• Problem to solve
Can you find the lines of the listing that include "halfway" and copy every one?

┄┄┄┄┄┄┄┄┄┄┄┄┄┄┄┄┄┄┄┄

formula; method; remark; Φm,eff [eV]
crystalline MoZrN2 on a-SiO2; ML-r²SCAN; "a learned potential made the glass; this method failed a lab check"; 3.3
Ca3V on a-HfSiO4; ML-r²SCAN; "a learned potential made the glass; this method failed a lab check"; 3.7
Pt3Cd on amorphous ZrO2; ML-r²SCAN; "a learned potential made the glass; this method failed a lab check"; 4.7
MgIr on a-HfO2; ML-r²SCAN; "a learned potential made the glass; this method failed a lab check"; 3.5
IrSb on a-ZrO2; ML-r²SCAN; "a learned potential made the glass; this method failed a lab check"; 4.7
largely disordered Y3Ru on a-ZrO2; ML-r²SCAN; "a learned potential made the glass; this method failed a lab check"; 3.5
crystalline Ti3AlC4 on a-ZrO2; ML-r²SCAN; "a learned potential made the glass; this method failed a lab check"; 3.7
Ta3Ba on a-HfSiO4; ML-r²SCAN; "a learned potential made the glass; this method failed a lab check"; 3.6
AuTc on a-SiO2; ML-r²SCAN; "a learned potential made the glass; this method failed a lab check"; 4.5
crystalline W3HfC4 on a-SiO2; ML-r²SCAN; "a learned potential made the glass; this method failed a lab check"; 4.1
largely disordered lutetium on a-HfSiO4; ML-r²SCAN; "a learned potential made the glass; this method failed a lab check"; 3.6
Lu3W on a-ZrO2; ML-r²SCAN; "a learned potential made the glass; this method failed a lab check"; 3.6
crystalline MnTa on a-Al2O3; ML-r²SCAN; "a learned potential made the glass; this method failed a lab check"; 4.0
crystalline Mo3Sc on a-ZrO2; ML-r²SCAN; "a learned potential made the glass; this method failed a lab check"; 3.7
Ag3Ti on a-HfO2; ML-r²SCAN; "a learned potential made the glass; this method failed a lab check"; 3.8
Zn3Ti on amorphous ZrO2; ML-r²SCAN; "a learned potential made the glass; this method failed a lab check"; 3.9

┄┄┄┄┄┄┄┄┄┄┄┄┄┄┄┄┄┄┄┄

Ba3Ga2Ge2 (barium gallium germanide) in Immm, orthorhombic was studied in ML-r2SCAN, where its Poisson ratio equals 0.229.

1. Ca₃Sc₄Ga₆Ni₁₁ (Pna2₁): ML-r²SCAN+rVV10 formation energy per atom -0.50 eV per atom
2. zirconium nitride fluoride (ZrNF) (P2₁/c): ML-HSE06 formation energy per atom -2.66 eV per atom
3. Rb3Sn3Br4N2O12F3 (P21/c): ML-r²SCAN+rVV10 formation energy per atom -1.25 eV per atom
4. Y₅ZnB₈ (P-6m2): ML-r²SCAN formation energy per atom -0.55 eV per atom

┄┄┄┄┄┄┄┄┄┄┄┄┄┄┄┄┄┄┄┄

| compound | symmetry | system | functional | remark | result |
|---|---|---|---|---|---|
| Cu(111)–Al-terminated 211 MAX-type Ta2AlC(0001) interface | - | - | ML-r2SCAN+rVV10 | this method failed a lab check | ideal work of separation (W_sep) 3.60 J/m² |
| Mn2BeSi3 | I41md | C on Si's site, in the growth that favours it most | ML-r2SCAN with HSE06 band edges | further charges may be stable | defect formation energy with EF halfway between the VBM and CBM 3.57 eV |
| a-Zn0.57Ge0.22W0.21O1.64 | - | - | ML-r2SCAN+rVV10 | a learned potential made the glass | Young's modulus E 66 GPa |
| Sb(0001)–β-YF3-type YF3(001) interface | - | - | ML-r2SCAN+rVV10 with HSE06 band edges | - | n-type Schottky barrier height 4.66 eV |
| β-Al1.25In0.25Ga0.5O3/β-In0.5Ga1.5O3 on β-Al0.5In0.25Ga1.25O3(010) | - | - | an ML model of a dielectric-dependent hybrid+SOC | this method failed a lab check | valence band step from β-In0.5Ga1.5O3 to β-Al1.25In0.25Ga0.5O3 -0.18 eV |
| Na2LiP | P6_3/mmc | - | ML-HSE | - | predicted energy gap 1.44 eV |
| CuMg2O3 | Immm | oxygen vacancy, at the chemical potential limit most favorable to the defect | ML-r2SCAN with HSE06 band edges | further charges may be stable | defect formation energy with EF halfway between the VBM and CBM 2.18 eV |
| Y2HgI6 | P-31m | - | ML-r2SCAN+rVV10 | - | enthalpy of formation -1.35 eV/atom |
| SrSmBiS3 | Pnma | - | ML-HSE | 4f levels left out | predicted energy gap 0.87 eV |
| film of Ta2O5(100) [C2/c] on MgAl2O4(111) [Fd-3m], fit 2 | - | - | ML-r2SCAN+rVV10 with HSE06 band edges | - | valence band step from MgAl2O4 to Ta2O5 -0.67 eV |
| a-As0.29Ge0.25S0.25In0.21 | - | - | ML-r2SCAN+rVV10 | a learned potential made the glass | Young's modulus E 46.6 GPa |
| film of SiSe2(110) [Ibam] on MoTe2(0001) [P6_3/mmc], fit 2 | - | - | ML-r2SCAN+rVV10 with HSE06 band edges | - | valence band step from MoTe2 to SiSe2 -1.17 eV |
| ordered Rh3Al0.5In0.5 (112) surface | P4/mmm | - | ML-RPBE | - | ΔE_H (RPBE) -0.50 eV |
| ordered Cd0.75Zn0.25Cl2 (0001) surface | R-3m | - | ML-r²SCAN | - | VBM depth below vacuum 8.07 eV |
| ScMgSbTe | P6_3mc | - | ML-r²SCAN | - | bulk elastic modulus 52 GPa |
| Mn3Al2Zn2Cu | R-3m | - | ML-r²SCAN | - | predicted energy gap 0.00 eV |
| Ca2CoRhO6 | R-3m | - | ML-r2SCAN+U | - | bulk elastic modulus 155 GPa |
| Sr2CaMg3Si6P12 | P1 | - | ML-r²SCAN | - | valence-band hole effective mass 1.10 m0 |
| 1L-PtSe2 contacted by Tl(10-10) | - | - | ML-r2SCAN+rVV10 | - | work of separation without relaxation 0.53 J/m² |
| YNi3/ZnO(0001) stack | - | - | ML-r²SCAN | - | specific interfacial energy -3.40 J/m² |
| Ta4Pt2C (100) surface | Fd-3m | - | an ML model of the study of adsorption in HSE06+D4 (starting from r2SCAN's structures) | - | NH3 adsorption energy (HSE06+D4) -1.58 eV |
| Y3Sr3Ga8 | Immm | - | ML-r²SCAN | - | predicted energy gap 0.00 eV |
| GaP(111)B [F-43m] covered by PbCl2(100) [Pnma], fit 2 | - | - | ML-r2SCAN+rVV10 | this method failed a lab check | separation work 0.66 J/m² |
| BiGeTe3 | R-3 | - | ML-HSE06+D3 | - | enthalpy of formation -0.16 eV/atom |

┄┄┄┄┄┄┄┄┄┄┄┄┄┄┄┄┄┄┄┄

• Task result
| Mn2BeSi3 | I41md | C on Si's site, in the growth that favours it most | ML-r2SCAN with HSE06 band edges | further charges may be stable | defect formation energy with EF halfway between the VBM and CBM 3.57 eV |
| CuMg2O3 | Immm | oxygen vacancy, at the chemical potential limit most favorable to the defect | ML-r2SCAN with HSE06 band edges | further charges may be stable | defect formation energy with EF halfway between the VBM and CBM 2.18 eV |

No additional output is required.